→ **Work to complete**: Which lines run from the one containing "0.965 states/eV per atom" to the end of the entries below? Retype exactly those, both ends included.

── Material for the task

First-principles data

Formula  Symmetry  System  Method  Remark  Result
Cr2InSe4  I41/amd  zinc atom occupying an indium lattice site (ZnIn), 1 of 4 replaced  DFT-r2SCAN  -  average DOS within approximately ±0.4 eV of the Fermi level 0.299 states/eV per atom; spin polarisation near the Fermi level 77.43 %; total spin magnetic moment of the cell 26.39 μ_B; largest local magnetic moment (spin contribution) 3.314 μ_B
Ga2Al4AsSb5  P3m1  neutral vacancy on the aluminum sublattice (VAl) (site 2 of 4), 36-atom cell, chemical potentials of the pure elements  DFT-r2SCAN  -  ΔEf 2.71 eV
HfMoSi  P-62m  (10-10) surface, 6.1 Å film  PET-OMAD-S (machine-learned potential)  -  surface energy γ 2.62 J/m^2
MnSb2(111) surface  Pa-3  11.2 Å thick film  DFT-PBEsol  -  net magnetization 0.99 μB per atom
Rh2ZnSn4(10-11) surface  R-3m  11.1 Å thick film  DFT-PBEsol  -  electron work function 4.40 eV
K2ThAu2Te4  C2/m  bismuth atom occupying a tellurium lattice site (BiTe) (next to 2 Au), 1 of 16 replaced  DFT-r2SCAN  -  lattice constant a 17.35 Å; cell length b 4.555 Å; unit-cell edge length c 8.470 Å; average of the 2 shortest interatomic distances from the doping site 2.761 Å; change in average atomic volume -0.268 %
ordered Zn0.375Hg0.625Se0.5Te0.5  P1  -  Stillinger-Weber (force field)  -  bulk modulus B0 53 GPa
V7Ru5(010) surface  Cmmm  6.3 Å thick film  DFT-PBEsol  -  average DOS within approximately ±0.2 eV of the Fermi level 1.011 states/eV per atom
Sc2TeS  R3m  neutral S-on-Te antisite, 28-atom cell  DFT (LDA)  doubtful: the average over energy may be far from the value at the Fermi level itself, and can even change the other way  average DOS within approximately ±0.4 eV of the Fermi level 0.427 states/eV per atom
LaPd2Sn2(100) surface  C2/m  8.4 Å thick film  DFT-HSE06  doubtful: it includes the strain energy of another functional's geometry  surface energy γ 1.11 J/m^2
ordered ZrSi0.5Ge0.5O4  I-4m2  -  SCAN  -  alloy formation enthalpy from the I41/amd parent compounds ZrSiO4 and ZrGeO4 8.248 meV/atom
delta1-MoN  -  lanthanum atom occupying a molybdenum lattice site (LaMo), dopant: La, 12.5%  DFT-HSE06  -  average DOS within approximately ±0.4 eV of the Fermi level 0.357 states/eV per atom
Ti6AuGa5(001) surface  Immm  5.9 Å thick film  DFT-HSE06  -  average DOS within approximately ±0.2 eV of the Fermi level 0.523 states/eV per atom
NbTi2Si2C5  P3m1  germanium atom occupying a silicon lattice site (GeSi) (site 1 of 2), 1 of 8 replaced  WC  -  average DOS within approximately ±0.4 eV of the Fermi level 0.314 states/eV per atom
Au2Cu2Sn(100) surface  P4/mbm  6.9 Å thick film  DFT-HSE06  doubtful  average DOS within approximately ±0.2 eV of the Fermi level 0.323 states/eV per atom
B2NP(110) surface  Pmc21  12.5 Å thick film  DFT-HSE06  -  computed energy gap 1.77 eV
Ag2InNiF8  P2/m  neutral vacancy on the silver sublattice (VAg), 24-atom supercell  r2SCAN+rVV10  -  average DOS within approximately ±0.4 eV of the Fermi level 0.377 states/eV per atom; spin polarisation near the Fermi level 36.42 %; total spin magnetic moment of the cell 0.999 μ_B; largest local magnetic moment (spin contribution) 1.376 μ_B
Ti3W5  C2/m  neutral vacancy on the tungsten sublattice (VW) (next to 2 Ti and 12 W), 24-atom supercell  r2SCAN+SOC  -  average DOS within approximately ±0.4 eV of the Fermi level 1.054 states/eV per atom
Mg2Zn4Se4TeS  Cm  -  vdW-DF3-opt2  -  computed energy gap 1.33 eV
YPtAg  -  (010) slab, slab thickness of about 14 Å, indexed in the ordered cell, Y atoms nearest the surface replaced with Nd  DFT-r2SCAN  doubtful: the cell isn't fully relaxed  average DOS within approximately ±0.2 eV of the Fermi level 1.026 states/eV per atom; spin polarisation near the Fermi level 55.43 %; largest local magnetic moment (spin contribution) 3.343 μ_B
RuNi2Ga3  P4/mmm  (101) surface, 8.4 Å film  PBEsol+DMFT  -  computed energy gap 0.00 eV
Cd2HgSeTe2  P3m1  neutral hydrogen in an interstitial position (H_i), 36-atom cell, chemical potentials of the pure elements  DFT-r2SCAN  doubtful  ΔEf 1.52 eV
EuPd3  -  (111) slab, ~7 Å thick, outermost Eu replaced by La  DFT-r2SCAN  -  electron work function 3.45 eV
CdAt3  C2  iodine atom occupying an astatine lattice site (IAt) (site 1 of 4), 1 of 24 replaced  DFT-r2SCAN  -  lattice constant a 13.20 Å; cell length b 7.094 Å; unit-cell edge length c 9.454 Å; average of the 2 shortest interatomic distances from the doping site 2.827 Å; change in average atomic volume -0.264 %
Bi3O4Br  P4/mmm  lead atom occupying a bismuth lattice site (PbBi) (8-fold site), 1 of 12 replaced  evGW@r2SCAN  doubtful  computed widest DOS gap near the Fermi level EF 1.315 eV
Pt2Au2Cu3  P-1  neutral platinum-on-gold antisite (PtAu), 28-atom cell, chemical potentials of the pure elements  DFT-PBEsol  -  ΔEf -0.14 eV
Ra2ZrSnO6  Fm-3m  neutral vacancy on the zirconium sublattice (VZr), 40-atom supercell  DFT-HSE06  -  total spin magnetic moment of the cell 4 μ_B; largest local magnetic moment (spin contribution) 0.301 μ_B
FePtCo2Mn8  Pm  -  DFT-r2SCAN  doubtful  E_f -0.01 eV atom⁻¹
La2Ni9Si  Cmmm  yttrium atom occupying a lanthanum lattice site (YLa), 1 of 6 replaced  DFT-r2SCAN  -  average DOS within approximately ±0.4 eV of the Fermi level 0.863 states/eV per atom
Au4InGa2(10-11) surface  R-3m  10.9 Å thick film  DFT-HSE06  doubtful: it includes the strain energy of another functional's geometry  surface energy γ 0.50 J/m^2
Sc3ZrO  Pm-3m  neutral vacancy on the zirconium sublattice (VZr), 40-atom supercell  HISS  -  average DOS within approximately ±0.4 eV of the Fermi level 0.965 states/eV per atom
ordered RuGe0.5Si0.5(110) surface  Fm-3m  6.3 Å thick film  r2SCAN+SOC  -  electron work function 4.80 eV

────

→ **Exercise solution**:
Sc3ZrO  Pm-3m  neutral vacancy on the zirconium sublattice (VZr), 40-atom supercell  HISS  -  average DOS within approximately ±0.4 eV of the Fermi level 0.965 states/eV per atom
ordered RuGe0.5Si0.5(110) surface  Fm-3m  6.3 Å thick film  r2SCAN+SOC  -  electron work function 4.80 eV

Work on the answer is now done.